▶ **Exercise**:
Please find the lines in the following records that hold "reaction", and copy them.

▶ **Records for this exercise**:
BEGIN

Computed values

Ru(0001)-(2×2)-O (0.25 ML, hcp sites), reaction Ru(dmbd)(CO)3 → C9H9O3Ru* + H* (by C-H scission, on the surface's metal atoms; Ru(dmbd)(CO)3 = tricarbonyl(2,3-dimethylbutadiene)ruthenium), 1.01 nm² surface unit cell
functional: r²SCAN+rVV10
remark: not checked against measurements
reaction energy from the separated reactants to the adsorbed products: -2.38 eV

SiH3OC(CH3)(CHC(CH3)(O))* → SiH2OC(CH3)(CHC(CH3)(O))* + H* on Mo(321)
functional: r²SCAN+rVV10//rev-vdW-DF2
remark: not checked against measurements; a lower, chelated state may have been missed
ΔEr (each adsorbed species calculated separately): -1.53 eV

END

▶ **Completed task**:
Ru(0001)-(2×2)-O (0.25 ML, hcp sites), reaction Ru(dmbd)(CO)3 → C9H9O3Ru* + H* (by C-H scission, on the surface's metal atoms; Ru(dmbd)(CO)3 = tricarbonyl(2,3-dimethylbutadiene)ruthenium), 1.01 nm² surface unit cell
reaction energy from the separated reactants to the adsorbed products: -2.38 eV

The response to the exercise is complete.